• **WORK REQUEST**
Check every line of the data below for the string "titanium", and copy the ones that hold it.

____ DATA TO EXAMINE

DFT results

r2SCAN with HSE06 band edges + a polaron self-interaction correction predicts that a Ge dopant on a C site in silicon carbodiimide nitride [Aea2] (for atomic reservoirs at Δμ(Ge) = -0.37 eV and Δμ(C) = 0 eV, zero being the pure element) (remark: the host itself is unstable; the chemical potentials are unsure; not converged with the cell's size; not checked against measurements) has a formation energy with Fermi level at valence band top (charge +1) of 2.84 eV.
r2SCAN with HSE06 band edges + a hydrogenic model with r2SCAN's band mass predicts that a Sn dopant on a Ga site in corundum-type gallia (under the most favourable growth conditions for the dopant, Δμ_Sn = 0 eV and Δμ_Ga = -0.93 eV relative to the elemental phases) (remark: not checked against measurements) has a formation energy with Fermi level at valence band top (charge 0) of 1.81 eV.
r2SCAN with HSE06 band edges + a polaron self-interaction correction gives a La dopant on a Sc site in ScAl$_{7}$N$_{8}$ [Cm] (ordered alloy, under the most favorable growth conditions for the defect, Δμ_La = -0.42 eV and Δμ_Sc = -1.7 eV relative to the elemental phases) (remark: the host itself is unstable; the chemical potentials are unsure; not checked against measurements) a formation energy with Fermi level at valence band top (charge +1) of 1.01 eV.
r2SCAN with HSE06 band edges predicts that a Fe dopant on a Ga site in zincblende gallium(III) arsenide [F$\bar{4}$3m] (under the most favourable growth conditions for the dopant, Δμ_Fe = -0.04 eV and Δμ_Ga = -0.73 eV relative to the elemental phases) (remark: not checked against measurements) has a formation energy with Fermi level at valence band top (charge 0) of 0.93 eV, a formation energy with Fermi level at valence band top (charge -1) of 1.59 eV, a formation energy with Fermi level at valence band top (charge -2) of 3.13 eV and a formation energy with Fermi level in mid gap of 0.91 eV.
r2SCAN with HSE06 band edges gives a C dopant on an O site in hafnium dioxide [P4$_{2}$/nmc] (under the most favourable growth conditions for the dopant, Δμ_C = 0 eV and Δμ_O = -4.55 eV relative to the elemental phases) (remark: not checked against measurements) a formation energy with Fermi level at valence band top (charge -1) of 7.32 eV and a formation energy with Fermi level at valence band top (charge -2) of 9.94 eV.
r2SCAN with HSE06 band edges gives Pt at an interstitial site in GeSi$_{3}$ [P$\bar{4}$m2] (alloy with ordered site occupancies, growth conditions best suited to forming the defect, μ_Pt − μ_Pt(elemental) = -1.38 eV) (remark: a lower state may be missing; not checked against measurements) a formation energy with Fermi level at valence band top (charge 0) of 2.61 eV.
r2SCAN with HSE06 band edges gives an Ag substitutional in cubic diamond (carbon) (under the most favourable growth conditions for the dopant, Δμ_Ag = 0 eV and Δμ_C = 0.12 eV relative to the elemental phases) (remark: not converged with the cell's size; not checked against measurements) a formation energy with Fermi level at valence band top (charge +1) of 13.07 eV, a formation energy with Fermi level at valence band top (charge 0) of 14.71 eV, a formation energy with Fermi level at valence band top (charge -1) of 18.21 eV, a formation energy with Fermi level at valence band top (charge -2) of 22.75 eV and a formation energy with Fermi level in mid gap of 14.71 eV.
r2SCAN with HSE06 band edges predicts that a P dopant on an O site in ferroelectric lithium metatantalate [R3c] (under the most favourable growth conditions for the dopant, Δμ_P = -0.2 eV and Δμ_O = -3.63 eV relative to the elemental phases) (remark: an unsure finite-size correction; not checked against measurements) has a formation energy with Fermi level at valence band top (charge +7) of -19.16 eV.
r2SCAN with HSE06 band edges predicts that Ru at an interstitial site in rutile stannic oxide [P4$_{2}$/mnm] (under the most favourable growth conditions for the dopant, Δμ_Ru = 0 eV relative to the elemental phase) (remark: a lower state may be missing; the defect may not keep this charge in a larger cell; an unsure finite-size correction; not checked against measurements) has a formation energy with Fermi level at valence band top (charge +5) of -3.60 eV.
r2SCAN with HSE06 band edges + a polaron self-interaction correction gives Al at an interstitial site in hafnium zirconate [P2$_{1}$] (alloy with ordered site occupancies, growth conditions best suited to forming the defect, μ_Al − μ_Al(elemental) = -0.49 eV) (remark: a lower state may be missing; not checked against measurements) a formation energy with Fermi level at valence band top (charge +2) of -3.82 eV.
r2SCAN with HSE06 band edges predicts that Ti at an interstitial site in 4H-carborundum [P6$_{3}$mc] (under the most favourable growth conditions for the dopant, Δμ_Ti = -1.51 eV relative to the elemental phase) (remark: a lower state may be missing; an unsure finite-size correction; not checked against measurements) has a formation energy with Fermi level at valence band top (charge +4) of 2.79 eV and a formation energy with Fermi level at valence band top (charge +3) of 3.25 eV.
r2SCAN+rVV10 with HSE06 band edges gives Al at an interstitial site in In$_{4}$AsP$_{3}$ [P$\bar{4}$3m] (alloy with ordered site occupancies, growth conditions best suited to forming the defect, μ_Al − μ_Al(elemental) = -0.76 eV) (remark: a lower state may be missing; an unsure finite-size correction; not checked against measurements) a formation energy with Fermi level at valence band top (charge +3) of 0.64 eV and a formation energy with Fermi level in mid gap of 2.35 eV.
r2SCAN with HSE06 band edges + a hydrogenic model with r2SCAN's band mass gives In on Cd's site in zinc-blende CdS [F-43m] (in the growth that favours it most, with chemical potentials relative to the elements of 0 eV for In and -0.21 eV for Cd) (remark: not checked against measurements) a formation energy with Fermi level at valence band top (charge 0) of 0.38 eV.
r2SCAN with HSE06 band edges gives a H dopant on a N site in disilicon dinitride oxide [Cmc2$_{1}$] (under the most favourable growth conditions for the dopant, Δμ_H = -0.71 eV and Δμ_N = -2.3 eV relative to the elemental phases) (remark: not checked against measurements) a formation energy with Fermi level at valence band top (charge +2) of -0.41 eV, a formation energy with Fermi level at valence band top (charge +1) of 2.03 eV, a formation energy with Fermi level at valence band top (charge 0) of 3.60 eV, a formation energy with Fermi level at valence band top (charge -1) of 8.68 eV, a formation energy with Fermi level at valence band top (charge -2) of 13.62 eV and a formation energy with Fermi level in mid gap of 3.60 eV.
r2SCAN with HSE06 band edges predicts that a Zr dopant on an Y site in YAl$_{3}$N$_{4}$ [Cm] (ordered alloy, under the most favorable growth conditions for the defect, Δμ_Zr = -3.08 eV and Δμ_Y = -2.89 eV relative to the elemental phases) (remark: the host itself is unstable; the chemical potentials are unsure; not checked against measurements) has a formation energy with Fermi level at valence band top (charge +1) of -3.01 eV, a formation energy with Fermi level at valence band top (charge -1) of 4.99 eV and a formation energy with Fermi level in mid gap of -1.16 eV.
r2SCAN with HSE06 band edges gives N at an interstitial site in rocksalt magnesia (under the most favourable growth conditions for the dopant, Δμ_N = -1.03 eV relative to the elemental phase) (remark: a lower state may be missing; not converged with the cell's size; not checked against measurements) a formation energy with Fermi level at valence band top (charge +2) of 4.79 eV.
r2SCAN with HSE06 band edges gives a B dopant on a Ti site in tetragonal perovskite barium titanium oxide (under the most favourable growth conditions for the dopant, Δμ_B = -5.17 eV and Δμ_Ti = -8.24 eV relative to the elemental phases) (remark: the perfect host is probably unstable at 0 K; not checked against measurements) a formation energy with Fermi level at valence band top (charge +3) of 0.48 eV, a formation energy with Fermi level at valence band top (charge +2) of 0.89 eV, a formation energy with Fermi level at valence band top (charge -1) of 3.21 eV and a formation energy with Fermi level in mid gap of 1.56 eV.
r2SCAN with HSE06 band edges gives Al at an interstitial site in rutile magnesium difluoride [P4$_{2}$/mnm] (under the most favourable growth conditions for the dopant, Δμ_Al = 0 eV relative to the elemental phase) (remark: a lower state may be missing; an unsure finite-size correction; not checked against measurements) a formation energy with Fermi level at valence band top (charge +3) of -14.33 eV, a formation energy with Fermi level at valence band top (charge +2) of -7.67 eV and a formation energy with Fermi level in mid gap of -0.13 eV.
r2SCAN with HSE06 band edges predicts that a Ru dopant on an Al site in zincblende aluminium arsenide (under the most favourable growth conditions for the dopant, Δμ_Ru = -0.6 eV and Δμ_Al = -0.88 eV relative to the elemental phases) (remark: not checked against measurements) has a formation energy with Fermi level at valence band top (charge +1) of 1.67 eV, a formation energy with Fermi level at valence band top (charge 0) of 2.68 eV, a formation energy with Fermi level at valence band top (charge -1) of 4.32 eV, a formation energy with Fermi level at valence band top (charge -2) of 6.48 eV, a formation energy with Fermi level at valence band top (charge -3) of 9.37 eV and a formation energy with Fermi level in mid gap of 2.68 eV.
r2SCAN with HSE06 band edges predicts that P on Y's site in cubic Y2O3 [Ia-3] (on the 24d site with 6 O neighbours at a mean 2.28 Å, in the growth that favours it most, with chemical potentials relative to the elements of -0.07 eV for P and -3.67 eV for Y) (remark: not checked against measurements) has a formation energy with Fermi level at valence band top (charge +2) of -3.93 eV, a formation energy with Fermi level at valence band top (charge +1) of 0.62 eV, a formation energy with Fermi level at valence band top (charge 0) of 3.50 eV and a formation energy with Fermi level in mid gap of 1.72 eV.
r2SCAN with HSE06 band edges gives a Ta dopant on a Zr site in ferroelectric orthorhombic zirconium oxide (under the most favourable growth conditions for the dopant, Δμ_Ta = -0.09 eV and Δμ_Zr = -2.61 eV relative to the elemental phases) (remark: not checked against measurements) a formation energy with Fermi level at valence band top (charge +1) of -3.86 eV, a formation energy with Fermi level at valence band top (charge 0) of 0.79 eV, a formation energy with Fermi level at valence band top (charge -1) of 5.68 eV and a formation energy with Fermi level in mid gap of -1.11 eV.
r2SCAN with HSE06 band edges gives a C dopant on a Si site in quartz (silicon dioxide) [P3$_{2}$21] (under the most favourable growth conditions for the dopant, Δμ_C = -1.89 eV and Δμ_Si = -6.86 eV relative to the elemental phases) (remark: not checked against measurements) a formation energy with Fermi level at valence band top (charge +2) of 0.63 eV, a formation energy with Fermi level at valence band top (charge 0) of 2.08 eV, a formation energy with Fermi level at valence band top (charge -1) of 9.80 eV, a formation energy with Fermi level at valence band top (charge -2) of 16.57 eV and a formation energy with Fermi level in mid gap of 2.08 eV.
r2SCAN with HSE06 band edges + a hydrogenic model with r2SCAN's band mass gives a Ta dopant on a Sr site in cubic perovskite strontium titanium oxide (under the most favourable growth conditions for the dopant, Δμ_Ta = -0.55 eV and Δμ_Sr = -2.83 eV relative to the elemental phases) (remark: not checked against measurements) a formation energy with Fermi level at valence band top (charge +2) of -4.49 eV, a formation energy with Fermi level at valence band top (charge +1) of -1.16 eV and a formation energy with Fermi level at valence band top (charge 0) of 2.17 eV.
r2SCAN+rVV10 with HSE06 band edges predicts that a Cr dopant on an As site in α-arsenic(III) telluride (4i site, CN = 6 (Te), d$_{avg}$ = 2.87 Å, optimal growth limit for incorporation, with μ_Cr − μ_Cr(elemental) = -1.18 eV and μ_As − μ_As(elemental) = 0 eV) (remark: the defect may not keep this charge in a larger cell; not checked against measurements) has a formation energy with Fermi level at valence band top (charge -2) of 2.49 eV.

________

• **YOUR SOLUTION**
r2SCAN with HSE06 band edges gives a B dopant on a Ti site in tetragonal perovskite barium titanium oxide (under the most favourable growth conditions for the dopant, Δμ_B = -5.17 eV and Δμ_Ti = -8.24 eV relative to the elemental phases) (remark: the perfect host is probably unstable at 0 K; not checked against measurements) a formation energy with Fermi level at valence band top (charge +3) of 0.48 eV, a formation energy with Fermi level at valence band top (charge +2) of 0.89 eV, a formation energy with Fermi level at valence band top (charge -1) of 3.21 eV and a formation energy with Fermi level in mid gap of 1.56 eV.
r2SCAN with HSE06 band edges + a hydrogenic model with r2SCAN's band mass gives a Ta dopant on a Sr site in cubic perovskite strontium titanium oxide (under the most favourable growth conditions for the dopant, Δμ_Ta = -0.55 eV and Δμ_Sr = -2.83 eV relative to the elemental phases) (remark: not checked against measurements) a formation energy with Fermi level at valence band top (charge +2) of -4.49 eV, a formation energy with Fermi level at valence band top (charge +1) of -1.16 eV and a formation energy with Fermi level at valence band top (charge 0) of 2.17 eV.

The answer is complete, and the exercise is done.